*Work required:* Copy exactly the lines from the first line of the records below through the line containing "When PtMoS4 in", including both, and nothing else.

*Given data:*

First-principles data

## an isolated pair of neutral C and Re atoms, lowest electronic state found, spin-unrestricted
scalar-relativistic LDA results
remark: unlike r2SCAN's
excess of α over β electrons at an interatomic distance of 0.8 Å: 1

Simulation summary

When CsCl-type FeSi is calculated with DFT (LDA) (remark: doubtful), the density of states within about 0.2 eV of the Fermi energy is 0.249 states/eV per atom.

When PtMoS4 in P2/m (at 1 GPa) is calculated with rev-vdW-DF2, the density of states within about 0.2 eV of the Fermi energy is 0.560 states/eV per atom.

When MgSiSb2 in P4/mmm is calculated with rev-vdW-DF2, the density of states within about 0.2 eV of the Fermi energy is 0.519 states/eV per atom.

When Sr2ZrVS6 in P-3m1 is calculated with optB86b-vdW, the density of states within about 0.2 eV of the Fermi energy is 0.371 states/eV per atom, the spin polarisation near the Fermi level is 51.18 % and the largest atomic spin magnetic moment is 0.489 μ_B.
First-principles data

SrIn<sub>2</sub>I<sub>4</sub> (No. 12) by rVV10 -> volume 42 Å³/atom
MoNi2Cu (P4/mmm) by GGA-PBEsol -> lowest optical phonon at the zone centre (negative if imaginary) 147.4 cm⁻¹, resistivity from phonons at 300 K (in the basal plane) 9.954 μΩ cm, resistivity from phonons at 300 K (along c) 9.063 μΩ cm, electron-phonon coupling constant λ 0.303, electrons' mean free path at 300 K 10.79 nm
Cs<sub>2</sub>KRbCa<sub>4</sub>Sb<sub>4</sub> (No. 107), uniaxially strained by -1.5% along [100] by GGA-PBEsol -> energy relative to the unstrained cell 0.904 meV/atom, uniaxial stress, positive in tension -0.482 GPa
Li<sub>2</sub>CdSnTe<sub>2</sub>Se<sub>2</sub> (No. 42) by r²SCAN -> formation energy -0.8 eV/atom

*Exercise result:*
First-principles data

## an isolated pair of neutral C and Re atoms, lowest electronic state found, spin-unrestricted
scalar-relativistic LDA results
remark: unlike r2SCAN's
excess of α over β electrons at an interatomic distance of 0.8 Å: 1

Simulation summary

When CsCl-type FeSi is calculated with DFT (LDA) (remark: doubtful), the density of states within about 0.2 eV of the Fermi energy is 0.249 states/eV per atom.

When PtMoS4 in P2/m (at 1 GPa) is calculated with rev-vdW-DF2, the density of states within about 0.2 eV of the Fermi energy is 0.560 states/eV per atom.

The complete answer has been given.